*Exercise*
Beginning with the first line, please return the entries exactly through the line that contains "[ML-r2SCAN meta-GGA] Zn3Al2Se6", and leave out all later lines.

*Recorded data*

= Beginning of Section =

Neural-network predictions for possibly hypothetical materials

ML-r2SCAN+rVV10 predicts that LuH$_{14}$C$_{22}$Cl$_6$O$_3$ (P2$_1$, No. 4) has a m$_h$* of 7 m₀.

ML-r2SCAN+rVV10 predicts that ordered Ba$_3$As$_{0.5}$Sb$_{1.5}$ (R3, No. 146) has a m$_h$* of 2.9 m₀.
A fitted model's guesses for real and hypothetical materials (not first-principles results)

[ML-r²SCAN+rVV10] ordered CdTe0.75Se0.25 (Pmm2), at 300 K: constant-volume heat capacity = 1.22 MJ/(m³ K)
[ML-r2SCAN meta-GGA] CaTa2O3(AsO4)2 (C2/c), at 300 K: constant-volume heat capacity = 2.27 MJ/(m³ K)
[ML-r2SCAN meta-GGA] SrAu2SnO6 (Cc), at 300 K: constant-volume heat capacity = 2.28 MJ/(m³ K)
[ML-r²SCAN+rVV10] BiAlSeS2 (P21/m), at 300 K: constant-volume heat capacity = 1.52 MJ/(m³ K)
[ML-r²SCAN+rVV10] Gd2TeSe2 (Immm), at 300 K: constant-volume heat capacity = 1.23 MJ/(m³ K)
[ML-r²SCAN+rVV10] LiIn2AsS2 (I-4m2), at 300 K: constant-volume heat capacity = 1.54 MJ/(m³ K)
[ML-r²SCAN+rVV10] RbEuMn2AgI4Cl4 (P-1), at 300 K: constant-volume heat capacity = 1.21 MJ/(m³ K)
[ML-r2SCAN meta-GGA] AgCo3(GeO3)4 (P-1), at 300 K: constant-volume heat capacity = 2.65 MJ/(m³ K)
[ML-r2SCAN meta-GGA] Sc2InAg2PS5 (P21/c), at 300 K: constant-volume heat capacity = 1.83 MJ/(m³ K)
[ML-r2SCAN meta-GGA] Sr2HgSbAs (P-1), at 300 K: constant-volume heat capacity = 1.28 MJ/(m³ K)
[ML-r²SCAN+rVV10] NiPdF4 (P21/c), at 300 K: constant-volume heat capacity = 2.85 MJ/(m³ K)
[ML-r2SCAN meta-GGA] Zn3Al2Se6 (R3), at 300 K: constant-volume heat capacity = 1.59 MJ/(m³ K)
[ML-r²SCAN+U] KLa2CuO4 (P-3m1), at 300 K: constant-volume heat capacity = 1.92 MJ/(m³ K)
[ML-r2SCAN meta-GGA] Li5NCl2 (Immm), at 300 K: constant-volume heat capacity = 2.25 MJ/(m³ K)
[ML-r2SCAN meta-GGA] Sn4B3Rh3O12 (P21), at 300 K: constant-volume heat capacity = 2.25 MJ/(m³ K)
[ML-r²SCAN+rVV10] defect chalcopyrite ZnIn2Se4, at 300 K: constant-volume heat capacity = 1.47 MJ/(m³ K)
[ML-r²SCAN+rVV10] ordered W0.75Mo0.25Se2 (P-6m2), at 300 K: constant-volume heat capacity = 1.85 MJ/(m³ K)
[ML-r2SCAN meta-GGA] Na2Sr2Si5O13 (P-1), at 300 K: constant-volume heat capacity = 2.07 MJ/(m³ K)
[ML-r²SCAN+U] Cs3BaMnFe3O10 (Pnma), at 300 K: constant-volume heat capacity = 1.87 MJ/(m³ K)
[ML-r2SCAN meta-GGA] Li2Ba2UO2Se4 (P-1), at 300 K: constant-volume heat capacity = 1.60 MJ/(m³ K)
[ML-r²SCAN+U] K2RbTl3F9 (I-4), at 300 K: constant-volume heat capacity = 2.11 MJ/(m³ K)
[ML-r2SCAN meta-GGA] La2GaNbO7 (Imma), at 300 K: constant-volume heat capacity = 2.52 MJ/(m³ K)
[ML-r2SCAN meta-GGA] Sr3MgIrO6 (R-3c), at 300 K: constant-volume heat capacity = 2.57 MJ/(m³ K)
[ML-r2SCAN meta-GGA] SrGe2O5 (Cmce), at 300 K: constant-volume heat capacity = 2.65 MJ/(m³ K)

= End of Section =

*Exercise result*
Neural-network predictions for possibly hypothetical materials

ML-r2SCAN+rVV10 predicts that LuH$_{14}$C$_{22}$Cl$_6$O$_3$ (P2$_1$, No. 4) has a m$_h$* of 7 m₀.

ML-r2SCAN+rVV10 predicts that ordered Ba$_3$As$_{0.5}$Sb$_{1.5}$ (R3, No. 146) has a m$_h$* of 2.9 m₀.
A fitted model's guesses for real and hypothetical materials (not first-principles results)

[ML-r²SCAN+rVV10] ordered CdTe0.75Se0.25 (Pmm2), at 300 K: constant-volume heat capacity = 1.22 MJ/(m³ K)
[ML-r2SCAN meta-GGA] CaTa2O3(AsO4)2 (C2/c), at 300 K: constant-volume heat capacity = 2.27 MJ/(m³ K)
[ML-r2SCAN meta-GGA] SrAu2SnO6 (Cc), at 300 K: constant-volume heat capacity = 2.28 MJ/(m³ K)
[ML-r²SCAN+rVV10] BiAlSeS2 (P21/m), at 300 K: constant-volume heat capacity = 1.52 MJ/(m³ K)
[ML-r²SCAN+rVV10] Gd2TeSe2 (Immm), at 300 K: constant-volume heat capacity = 1.23 MJ/(m³ K)
[ML-r²SCAN+rVV10] LiIn2AsS2 (I-4m2), at 300 K: constant-volume heat capacity = 1.54 MJ/(m³ K)
[ML-r²SCAN+rVV10] RbEuMn2AgI4Cl4 (P-1), at 300 K: constant-volume heat capacity = 1.21 MJ/(m³ K)
[ML-r2SCAN meta-GGA] AgCo3(GeO3)4 (P-1), at 300 K: constant-volume heat capacity = 2.65 MJ/(m³ K)
[ML-r2SCAN meta-GGA] Sc2InAg2PS5 (P21/c), at 300 K: constant-volume heat capacity = 1.83 MJ/(m³ K)
[ML-r2SCAN meta-GGA] Sr2HgSbAs (P-1), at 300 K: constant-volume heat capacity = 1.28 MJ/(m³ K)
[ML-r²SCAN+rVV10] NiPdF4 (P21/c), at 300 K: constant-volume heat capacity = 2.85 MJ/(m³ K)
[ML-r2SCAN meta-GGA] Zn3Al2Se6 (R3), at 300 K: constant-volume heat capacity = 1.59 MJ/(m³ K)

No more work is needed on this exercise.